* [TASK ITEM]: Copy out each line of the data that holds the string "idealized".

* [ENTRIES SHOWN]:
------------------------------------------------------------------------
formula	case	theory	remark	segregation energy from an interstitial site in bulk Rh (negative if bound) (most stable site) [eV]
N at the coincidence interface of Rh(111) with N-terminated wurtzite AlN(000-1)	interfacial solute density of one atom per 0.75 nm², 4:3 surface cells in coincidence at 30°, AlN side strained by -0.1% and -0.1%	RPBE	not checked against measurements; an idealized interface, with no sites tried inside the AlN	-0.60
boron at the coincidence interface of rhodium (111) with silicon-terminated 3C-SiC(111)	interfacial solute density of one atom per 0.75 nm², 4:3 surface cells in coincidence at 30°, SiC side strained by 0.7% and 0.7%	PBEsol	not checked against measurements; an idealized interface, with no sites tried inside the SiC	-0.27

Simulation summary

When ordered Hf0.2Zr0.8 (#87) is calculated with GGA-PBEsol, the resistivity ρ at 300 K is 39 uOhm cm.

compound, case, method, remark, result
low-density amorphous structure of InGaZnO4 at 5.53 grams per cubic centimetre, "O atom (bonded to 1 In, 1 Ga and 2 Zn; 3.31 Å from the defect) at interstitial H (charge -1; as a hydroxyl; nearest metals Ga at 2.6 Å, Ga at 2.7 Å, Zn at 2.8 Å, In at 2.9 Å and In at 3.0 Å)", HSE06 on r2SCAN geometries, "such values missed their lab check; a learned potential made the glass; metals trap two of the electrons, and in HSE06 such forms are almost never as stable as charge +1; includes a lasting rearrangement of the glass", electric quadrupole coupling constant C_Q of the O-17 nucleus -3.42 MHz
a-In–Ga–Zn–O with cation ratio In:Ga:Zn = 2:1:1, "O atom (neighbours In at 2.09 Å (which has 5 O), In at 2.16 Å (6 O), Zn at 2.33 Å (5 O), In at 2.38 Å (6 O); 2.59 Å from the defect) at interstitial H (charge -1; as H on metal; nearest metals Ga at 1.6 Å, Zn at 2.4 Å, In at 2.7 Å, In at 3.3 Å and In at 3.3 Å)", DFT-r2SCAN, such values missed their lab check; a learned potential made the glass; usually not the lowest form at this charge, electric quadrupole coupling constant C_Q of the O-17 nucleus 3.62 MHz; asymmetry parameter η of the electric field gradient tensor 0.56
amorphous In-Ga-Zn oxide (In:Ga:Zn = 1:3:2), "O atom (neighbours Ga at 1.86 Å (which has 5 O), Zn at 2.00 Å (5 O), In at 2.20 Å (6 O), Zn at 2.40 Å (4 O); 2.91 Å from the defect) at interstitial H (charge -1; as H on metal; nearest metals Zn at 1.6 Å, Ga at 2.2 Å, Zn at 2.7 Å, Ga at 2.9 Å and In at 3.0 Å)", LAK on r2SCAN geometries, such values missed their lab check; a learned potential made the glass; usually not the lowest form at this charge, electric quadrupole coupling constant C_Q of the O-17 nucleus 3.71 MHz; asymmetry parameter η of the electric field gradient tensor 0.45
amorphous In-Ga oxide (In:Ga = 1:2), "O atom (bonded to 3 Ga; 3.08 Å from the defect) at an O vacancy (charge +2; the missing O was bonded to 1 In and 2 Ga; nearest metals Ga at 1.7 Å, Ga at 1.9 Å, In at 2.2 Å, In at 3.2 Å and Ga at 3.5 Å)", HSE06 on r2SCAN geometries, such values missed their lab check; a learned potential made the glass, electric quadrupole coupling constant C_Q of the O-17 nucleus 6.36 MHz
amorphous In-Ga-Zn oxide (In:Ga:Zn = 3:1:2), "O atom (bonded to 2 In and 2 Zn; 3.58 Å from the defect) at an O vacancy holding two H (charge +2; as one H on metal and a hydroxyl; the missing O was bonded to 2 In, 1 Ga and 1 Zn; nearest metals In at 2.0 Å, In at 2.2 Å, Ga at 2.2 Å, Zn at 2.9 Å and Ga at 3.4 Å)", DFT-r2SCAN, such values missed their lab check; a learned potential made the glass, electric quadrupole coupling constant C_Q of the O-17 nucleus 2.76 MHz; asymmetry parameter η of the electric field gradient tensor 0.47
amorphous In-Ga-Zn oxide (In:Ga:Zn = 1:1:4), "O atom (bonded to 2 In, 1 Ga and 1 Zn; 3.06 Å from the defect) at interstitial H (charge -1; as H on metal; nearest metals Zn at 1.6 Å, Zn at 1.8 Å, In at 2.9 Å, Zn at 3.0 Å and In at 3.3 Å)", DFT-r2SCAN, such values missed their lab check; a learned potential made the glass; usually not the lowest form at this charge, electric quadrupole coupling constant C_Q of the O-17 nucleus -2.70 MHz; asymmetry parameter η of the electric field gradient tensor 0.66
a-In–Ga–Zn–O with cation ratio In:Ga:Zn = 10:1:1, "O atom (bonded to 3 In and 1 Ga at 1.91 to 2.47 Å), defect-free, melt-quenched sample 2", HSE06 on r2SCAN geometries, such values missed their lab check; a learned potential made the glass, electric quadrupole coupling constant C_Q of the O-17 nucleus 2.45 MHz
amorphous Ga-Zn oxide (Ga:Zn = 2:1), "O atom (bonded to 2 Ga and 1 Zn; 2.84 Å from the defect) at an O vacancy holding one H (charge +1; as H on metal; the missing O was bonded to 3 Ga; nearest metals Ga at 1.8 Å, Ga at 2.0 Å, Ga at 2.3 Å, Zn at 3.2 Å and Ga at 3.3 Å)", LAK on r2SCAN geometries, such values missed their lab check; a learned potential made the glass, electric quadrupole coupling constant C_Q of the O-17 nucleus 3.97 MHz
a-In–Ga–Zn–O with cation ratio In:Ga:Zn = 4:2:3, "O atom (bonded to 1 In, 1 Ga and 2 Zn at 1.84 to 2.41 Å), defect-free, melt-quenched sample 1", DFT-r2SCAN, "such values missed their lab check; a learned potential made the glass; the sign means little, as η is near 1", electric quadrupole coupling constant C_Q of the O-17 nucleus -2.95 MHz; asymmetry parameter η of the electric field gradient tensor 0.91
a-In-Ga-O (cation ratio In:Ga = 2:1), "O atom (bonded to 2 In and 2 Ga; 2.82 Å from the defect) at an O vacancy holding two H (charge 0; as two H on metals; the missing O was bonded to 3 In and 1 Ga; nearest metals Ga at 1.9 Å, In at 2.2 Å, In at 2.3 Å, In at 2.5 Å and In at 3.4 Å)", HSE06 on r2SCAN geometries, such values missed their lab check; a learned potential made the glass, electric quadrupole coupling constant C_Q of the O-17 nucleus -2.39 MHz
a-In–Ga–Zn–O with cation ratio In:Ga:Zn = 1:2:1, "O atom (bonded to 2 Ga and 1 Zn; 2.40 Å from the defect) at an O vacancy holding one H (charge -1; as H on metal; the missing O was bonded to 1 In and 2 Ga; nearest metals In at 1.6 Å, Ga at 1.7 Å, Ga at 2.0 Å, Zn at 3.4 Å and In at 3.8 Å)", DFT-r2SCAN, "such values missed their lab check; a learned potential made the glass; metals trap two of the electrons, and in HSE06 such forms are almost never as stable as charge +1", electric quadrupole coupling constant C_Q of the O-17 nucleus 4.69 MHz; asymmetry parameter η of the electric field gradient tensor 0.20
a-In–Ga–Zn–O with cation ratio In:Ga:Zn = 2:1:3, "O atom (bonded to 1 In, 1 Ga and 2 Zn; 3.18 Å from the defect) at an O vacancy holding one H (charge -1; as H on metal; the missing O was bonded to 2 In and 1 Zn; nearest metals Zn at 1.8 Å, In at 2.1 Å, In at 2.3 Å, In at 3.3 Å and In at 3.4 Å)", HSE06 on r2SCAN geometries, "such values missed their lab check; a learned potential made the glass; metals trap two of the electrons, and in HSE06 such forms are almost never as stable as charge +1; includes a lasting rearrangement of the glass", electric quadrupole coupling constant C_Q of the O-17 nucleus -1.60 MHz
a-In-Ga-O (cation ratio In:Ga = 3:1), "O atom (neighbours In at 2.03 Å (which has 6 O), In at 2.06 Å (4 O), In at 2.39 Å (6 O), In at 2.42 Å (6 O); 2.51 Å from the defect) at an O vacancy holding two H (charge 0; as two H on metals; the missing O was bonded to 3 In; nearest metals In at 1.9 Å, In at 2.1 Å, In at 2.1 Å, In at 3.7 Å and In at 3.7 Å)", LAK on r2SCAN geometries, such values missed their lab check; a learned potential made the glass, electric quadrupole coupling constant C_Q of the O-17 nucleus 2.62 MHz; asymmetry parameter η of the electric field gradient tensor 0.85
a-In–Ga–Zn–O with cation ratio In:Ga:Zn = 3:1:1, "O atom (bonded to 3 In; 3.84 Å from the defect) at an O vacancy (charge 0; the missing O was bonded to 4 In; nearest metals In at 1.9 Å, In at 2.0 Å, In at 2.6 Å, In at 2.6 Å and In at 3.6 Å)", LAK on r2SCAN geometries, such values missed their lab check; a learned potential made the glass, electric quadrupole coupling constant C_Q of the O-17 nucleus -3.93 MHz
amorphous In-Ga-Zn oxide (In:Ga:Zn = 1:1:2), "O atom (bonded to 2 In, 1 Ga and 1 Zn; 2.94 Å from the defect) at interstitial H (charge -1; as H on metal; nearest metals Zn at 1.7 Å, In at 2.1 Å, Zn at 2.3 Å, Ga at 2.6 Å and In at 3.2 Å)", HSE06 on r2SCAN geometries, such values missed their lab check; a learned potential made the glass; usually not the lowest form at this charge, electric quadrupole coupling constant C_Q of the O-17 nucleus 2.79 MHz
a-In–Ga–Zn–O with cation ratio In:Ga:Zn = 2:1:2, "O atom (bonded to 2 Ga and 1 Zn; 2.90 Å from the defect) at an O vacancy holding two H (charge +2; as one H on metal and a hydroxyl; the missing O was bonded to 1 In, 1 Ga and 2 Zn; nearest metals Zn at 1.8 Å, Zn at 2.0 Å, Ga at 2.2 Å, In at 2.9 Å and Zn at 3.3 Å)", HSE06 on r2SCAN geometries, such values missed their lab check; a learned potential made the glass, electric quadrupole coupling constant C_Q of the O-17 nucleus 5.08 MHz
amorphous In-Ga oxide (In:Ga = 1:1), "O atom (bonded to 3 In and 1 Ga; 3.10 Å from the defect) at an O vacancy holding one H (charge +1; as H on metal; the missing O was bonded to 2 In and 2 Ga; nearest metals In at 2.2 Å, Ga at 2.4 Å, Ga at 2.4 Å, In at 2.8 Å and Ga at 3.4 Å)", LAK on r2SCAN geometries, such values missed their lab check; a learned potential made the glass, electric quadrupole coupling constant C_Q of the O-17 nucleus -2.72 MHz
a-In-Zn-O (cation ratio In:Zn = 1:1), "O atom (bonded to 3 In and 1 Zn; 3.78 Å from the defect) at interstitial H (charge -1; as a hydroxyl; nearest metals Zn at 2.4 Å, Zn at 2.5 Å, In at 2.5 Å, In at 2.6 Å and In at 2.7 Å)", LAK on r2SCAN geometries, "such values missed their lab check; a learned potential made the glass; it may ionize in a larger cell; metals trap two of the electrons, and in HSE06 such forms are almost never as stable as charge +1; includes a lasting rearrangement of the glass", electric quadrupole coupling constant C_Q of the O-17 nucleus 1.73 MHz
non-crystalline Ga2O3, "O atom (bonded to 4 Ga; to 3 Ga without the defect; 3.51 Å from the defect) at interstitial H (charge -1; as H on metal; nearest metals Ga at 1.6 Å, Ga at 2.3 Å, Ga at 2.6 Å, Ga at 2.7 Å and Ga at 3.1 Å)", LAK on r2SCAN geometries, "such values missed their lab check; a learned potential made the glass; usually not the lowest form at this charge; includes a lasting rearrangement of the glass; the sign means little, as η is near 1", electric quadrupole coupling constant C_Q of the O-17 nucleus -3.00 MHz
a-In–Ga–Zn–O with cation ratio In:Ga:Zn = 4:1:1, "O atom (bonded to 2 In and 2 Zn; to 2 In and 1 Zn without the defect; 3.65 Å from the defect) at an O vacancy holding one H (charge -1; as H on metal; the missing O was bonded to 4 In; nearest metals Ga at 1.7 Å, In at 1.7 Å, In at 1.8 Å, In at 3.2 Å and Zn at 3.6 Å)", LAK on r2SCAN geometries, "such values missed their lab check; a learned potential made the glass; it may ionize in a larger cell; metals trap two of the electrons, and in HSE06 such forms are almost never as stable as charge +1", electric quadrupole coupling constant C_Q of the O-17 nucleus 3.98 MHz
a-In–Ga–Zn–O with cation ratio In:Ga:Zn = 5:1:3, "O atom (bonded to 3 In and 1 Zn at 1.99 to 2.28 Å) (the higher in coupling of 2 such), defect-free, melt-quenched sample 3", HSE06 on r2SCAN geometries, such values missed their lab check; a learned potential made the glass, electric quadrupole coupling constant C_Q of the O-17 nucleus 2.56 MHz
a-In-Ga-O (cation ratio In:Ga = 1:5), "O atom (bonded to 3 Ga; 3.75 Å from the defect) at interstitial H (charge -1; as H on metal; nearest metals Ga at 1.5 Å, Ga at 2.5 Å, In at 2.5 Å, Ga at 3.0 Å and Ga at 3.2 Å)", HSE06 on r2SCAN geometries, "such values missed their lab check; a learned potential made the glass; usually not the lowest form at this charge; includes a lasting rearrangement of the glass; the sign means little, as η is near 1", electric quadrupole coupling constant C_Q of the O-17 nucleus -3.94 MHz
a-Ga-Zn-O (cation ratio Ga:Zn = 1:5), "O atom (bonded to 4 Zn; 3.00 Å from the defect) at an O vacancy holding one H (charge -1; as H on metal; the missing O was bonded to 1 Ga and 2 Zn; nearest metals Zn at 1.8 Å, Zn at 2.1 Å, Zn at 2.7 Å, Zn at 2.7 Å and Ga at 2.9 Å)", HSE06 on r2SCAN geometries, "such values missed their lab check; a learned potential made the glass; metals trap two of the electrons, and in HSE06 such forms are almost never as stable as charge +1", electric quadrupole coupling constant C_Q of the O-17 nucleus 1.33 MHz
a-In-Zn-O (cation ratio In:Zn = 1:5), "O atom (bonded to 1 In and 3 Zn; 3.41 Å from the defect) at interstitial H (charge +1; as a hydroxyl; nearest metals Zn at 2.5 Å, Zn at 2.5 Å, Zn at 2.5 Å, Zn at 2.6 Å and Zn at 2.7 Å)", DFT-r2SCAN, such values missed their lab check; a learned potential made the glass, electric quadrupole coupling constant C_Q of the O-17 nucleus -2.48 MHz; asymmetry parameter η of the electric field gradient tensor 0.24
------------------------------------------------------------------------
* [ANSWER AREA]:
N at the coincidence interface of Rh(111) with N-terminated wurtzite AlN(000-1)	interfacial solute density of one atom per 0.75 nm², 4:3 surface cells in coincidence at 30°, AlN side strained by -0.1% and -0.1%	RPBE	not checked against measurements; an idealized interface, with no sites tried inside the AlN	-0.60
boron at the coincidence interface of rhodium (111) with silicon-terminated 3C-SiC(111)	interfacial solute density of one atom per 0.75 nm², 4:3 surface cells in coincidence at 30°, SiC side strained by 0.7% and 0.7%	PBEsol	not checked against measurements; an idealized interface, with no sites tried inside the SiC	-0.27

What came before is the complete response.